> Task
Among the entries below, copy every line that carries the word "total".

> The records
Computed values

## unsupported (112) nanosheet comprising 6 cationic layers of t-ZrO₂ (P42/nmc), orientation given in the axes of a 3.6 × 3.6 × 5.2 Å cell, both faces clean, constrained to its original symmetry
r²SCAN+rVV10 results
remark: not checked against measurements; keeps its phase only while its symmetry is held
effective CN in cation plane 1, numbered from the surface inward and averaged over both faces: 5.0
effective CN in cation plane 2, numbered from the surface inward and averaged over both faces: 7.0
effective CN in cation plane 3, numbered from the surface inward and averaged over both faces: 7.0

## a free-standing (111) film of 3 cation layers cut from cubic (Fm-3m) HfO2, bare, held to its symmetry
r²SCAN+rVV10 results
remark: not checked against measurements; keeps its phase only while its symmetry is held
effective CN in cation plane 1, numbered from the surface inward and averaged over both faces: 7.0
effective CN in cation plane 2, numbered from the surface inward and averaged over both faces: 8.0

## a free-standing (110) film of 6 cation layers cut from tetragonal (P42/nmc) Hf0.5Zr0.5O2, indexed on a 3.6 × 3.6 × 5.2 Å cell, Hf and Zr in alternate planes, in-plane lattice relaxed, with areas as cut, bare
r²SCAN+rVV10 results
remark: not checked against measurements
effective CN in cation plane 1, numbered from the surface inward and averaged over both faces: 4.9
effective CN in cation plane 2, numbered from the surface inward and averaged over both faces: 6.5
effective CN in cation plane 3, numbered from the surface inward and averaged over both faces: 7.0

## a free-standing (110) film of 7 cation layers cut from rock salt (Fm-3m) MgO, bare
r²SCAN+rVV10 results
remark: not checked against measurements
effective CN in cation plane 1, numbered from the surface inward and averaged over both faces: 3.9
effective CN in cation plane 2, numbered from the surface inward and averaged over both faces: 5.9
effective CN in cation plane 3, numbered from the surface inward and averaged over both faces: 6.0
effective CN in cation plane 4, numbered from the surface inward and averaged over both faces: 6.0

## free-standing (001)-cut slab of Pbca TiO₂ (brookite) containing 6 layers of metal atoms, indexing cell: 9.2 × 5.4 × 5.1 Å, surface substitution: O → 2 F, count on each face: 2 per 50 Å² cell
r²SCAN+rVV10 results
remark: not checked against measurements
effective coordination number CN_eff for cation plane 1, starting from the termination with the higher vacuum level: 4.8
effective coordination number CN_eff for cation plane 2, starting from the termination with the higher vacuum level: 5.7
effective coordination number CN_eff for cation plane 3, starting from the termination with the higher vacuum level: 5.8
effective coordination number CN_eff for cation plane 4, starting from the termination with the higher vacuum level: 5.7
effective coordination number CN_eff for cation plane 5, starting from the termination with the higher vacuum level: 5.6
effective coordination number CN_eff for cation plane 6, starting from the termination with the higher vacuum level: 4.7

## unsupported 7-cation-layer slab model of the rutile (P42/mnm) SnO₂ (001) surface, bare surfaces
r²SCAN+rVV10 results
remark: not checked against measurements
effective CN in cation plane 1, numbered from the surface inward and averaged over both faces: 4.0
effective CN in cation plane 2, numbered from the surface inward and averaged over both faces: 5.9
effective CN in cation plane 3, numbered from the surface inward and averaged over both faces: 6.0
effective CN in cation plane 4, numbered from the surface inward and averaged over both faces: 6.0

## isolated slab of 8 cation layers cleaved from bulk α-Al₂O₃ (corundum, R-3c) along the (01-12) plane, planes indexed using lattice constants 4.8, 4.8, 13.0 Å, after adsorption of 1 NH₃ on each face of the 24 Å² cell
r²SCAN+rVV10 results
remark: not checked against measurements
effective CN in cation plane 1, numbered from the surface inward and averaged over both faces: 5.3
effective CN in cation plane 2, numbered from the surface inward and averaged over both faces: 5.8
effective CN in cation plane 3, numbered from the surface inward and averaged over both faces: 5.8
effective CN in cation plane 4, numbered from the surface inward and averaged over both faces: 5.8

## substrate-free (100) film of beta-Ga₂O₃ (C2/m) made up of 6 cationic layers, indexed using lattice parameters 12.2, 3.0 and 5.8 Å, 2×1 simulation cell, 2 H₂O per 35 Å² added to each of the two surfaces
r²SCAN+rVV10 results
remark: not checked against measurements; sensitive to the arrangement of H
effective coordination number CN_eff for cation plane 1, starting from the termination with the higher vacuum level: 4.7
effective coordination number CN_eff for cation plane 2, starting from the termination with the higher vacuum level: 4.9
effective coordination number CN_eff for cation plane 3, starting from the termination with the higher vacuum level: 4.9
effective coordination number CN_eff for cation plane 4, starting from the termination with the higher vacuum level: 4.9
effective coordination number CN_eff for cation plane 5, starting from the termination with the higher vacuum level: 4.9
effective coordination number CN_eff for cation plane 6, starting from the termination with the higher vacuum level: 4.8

* * *

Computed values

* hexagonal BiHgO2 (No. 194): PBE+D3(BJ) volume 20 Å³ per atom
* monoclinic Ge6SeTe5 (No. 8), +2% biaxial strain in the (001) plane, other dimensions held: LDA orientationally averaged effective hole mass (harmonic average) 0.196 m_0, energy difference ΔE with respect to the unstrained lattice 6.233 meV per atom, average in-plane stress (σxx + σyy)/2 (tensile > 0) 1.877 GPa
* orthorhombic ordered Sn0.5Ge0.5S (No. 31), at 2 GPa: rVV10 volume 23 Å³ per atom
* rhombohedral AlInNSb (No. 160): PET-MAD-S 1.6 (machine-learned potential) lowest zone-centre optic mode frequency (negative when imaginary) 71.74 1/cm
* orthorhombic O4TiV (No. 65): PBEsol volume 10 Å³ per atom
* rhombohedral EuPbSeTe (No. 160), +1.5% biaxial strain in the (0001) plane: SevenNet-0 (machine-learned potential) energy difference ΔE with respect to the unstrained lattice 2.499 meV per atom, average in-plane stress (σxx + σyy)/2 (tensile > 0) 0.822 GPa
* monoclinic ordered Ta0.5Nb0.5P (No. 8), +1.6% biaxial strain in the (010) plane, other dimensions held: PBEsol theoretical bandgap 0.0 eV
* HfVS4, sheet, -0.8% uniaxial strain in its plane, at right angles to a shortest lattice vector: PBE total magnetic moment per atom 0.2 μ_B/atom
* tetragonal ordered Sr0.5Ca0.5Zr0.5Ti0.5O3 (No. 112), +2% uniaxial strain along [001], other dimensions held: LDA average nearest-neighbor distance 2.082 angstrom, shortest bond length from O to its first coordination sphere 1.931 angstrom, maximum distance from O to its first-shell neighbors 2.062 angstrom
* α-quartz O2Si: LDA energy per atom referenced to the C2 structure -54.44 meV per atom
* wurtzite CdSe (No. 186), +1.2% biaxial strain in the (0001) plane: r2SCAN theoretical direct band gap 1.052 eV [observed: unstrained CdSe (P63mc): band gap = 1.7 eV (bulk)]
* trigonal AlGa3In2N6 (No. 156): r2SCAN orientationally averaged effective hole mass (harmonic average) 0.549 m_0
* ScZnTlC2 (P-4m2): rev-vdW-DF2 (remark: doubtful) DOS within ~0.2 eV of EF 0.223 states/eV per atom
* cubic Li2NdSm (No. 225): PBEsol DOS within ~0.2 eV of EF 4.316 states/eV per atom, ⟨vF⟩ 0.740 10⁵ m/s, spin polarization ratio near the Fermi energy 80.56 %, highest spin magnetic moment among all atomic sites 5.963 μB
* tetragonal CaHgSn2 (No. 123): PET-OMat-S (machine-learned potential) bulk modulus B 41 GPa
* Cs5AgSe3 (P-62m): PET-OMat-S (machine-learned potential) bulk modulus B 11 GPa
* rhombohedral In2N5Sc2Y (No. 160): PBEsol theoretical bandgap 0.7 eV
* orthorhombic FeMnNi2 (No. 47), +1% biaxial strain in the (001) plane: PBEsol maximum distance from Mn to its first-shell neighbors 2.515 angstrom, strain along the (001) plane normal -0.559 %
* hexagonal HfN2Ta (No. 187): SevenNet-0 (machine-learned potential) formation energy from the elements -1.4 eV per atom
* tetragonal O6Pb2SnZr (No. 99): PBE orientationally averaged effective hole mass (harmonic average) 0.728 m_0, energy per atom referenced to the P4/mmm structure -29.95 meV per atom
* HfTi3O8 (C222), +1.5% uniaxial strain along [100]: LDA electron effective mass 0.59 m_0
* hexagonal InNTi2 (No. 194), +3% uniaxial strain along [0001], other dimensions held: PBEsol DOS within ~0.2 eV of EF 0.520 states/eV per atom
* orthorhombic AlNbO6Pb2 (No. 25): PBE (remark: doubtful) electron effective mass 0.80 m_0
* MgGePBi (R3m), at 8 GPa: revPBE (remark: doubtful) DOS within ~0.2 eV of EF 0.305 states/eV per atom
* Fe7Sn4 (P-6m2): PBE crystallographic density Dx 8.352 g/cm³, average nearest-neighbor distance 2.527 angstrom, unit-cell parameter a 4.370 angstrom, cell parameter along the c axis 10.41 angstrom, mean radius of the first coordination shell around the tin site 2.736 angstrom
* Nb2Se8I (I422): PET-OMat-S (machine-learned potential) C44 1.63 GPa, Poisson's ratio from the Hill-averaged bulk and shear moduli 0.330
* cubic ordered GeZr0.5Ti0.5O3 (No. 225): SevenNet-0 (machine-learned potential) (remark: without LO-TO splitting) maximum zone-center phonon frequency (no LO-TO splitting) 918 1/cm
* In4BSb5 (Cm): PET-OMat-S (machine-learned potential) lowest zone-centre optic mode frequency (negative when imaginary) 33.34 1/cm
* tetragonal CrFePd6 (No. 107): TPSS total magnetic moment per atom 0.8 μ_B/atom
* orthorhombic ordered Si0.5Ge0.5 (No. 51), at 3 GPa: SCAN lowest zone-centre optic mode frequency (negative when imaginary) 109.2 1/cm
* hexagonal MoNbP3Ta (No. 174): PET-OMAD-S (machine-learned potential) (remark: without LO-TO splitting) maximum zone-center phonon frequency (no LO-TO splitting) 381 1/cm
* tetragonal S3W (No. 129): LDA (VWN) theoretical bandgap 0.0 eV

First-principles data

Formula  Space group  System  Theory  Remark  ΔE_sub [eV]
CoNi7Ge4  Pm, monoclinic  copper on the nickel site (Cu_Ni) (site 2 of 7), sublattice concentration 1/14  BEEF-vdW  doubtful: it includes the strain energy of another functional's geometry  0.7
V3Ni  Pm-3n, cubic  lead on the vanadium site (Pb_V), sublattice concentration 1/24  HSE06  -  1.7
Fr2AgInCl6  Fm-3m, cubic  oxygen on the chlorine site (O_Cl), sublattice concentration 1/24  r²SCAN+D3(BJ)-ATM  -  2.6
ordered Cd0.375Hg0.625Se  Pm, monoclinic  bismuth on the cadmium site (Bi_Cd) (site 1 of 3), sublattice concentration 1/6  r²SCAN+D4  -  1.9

> Reply
* HfVS4, sheet, -0.8% uniaxial strain in its plane, at right angles to a shortest lattice vector: PBE total magnetic moment per atom 0.2 μ_B/atom
* tetragonal CrFePd6 (No. 107): TPSS total magnetic moment per atom 0.8 μ_B/atom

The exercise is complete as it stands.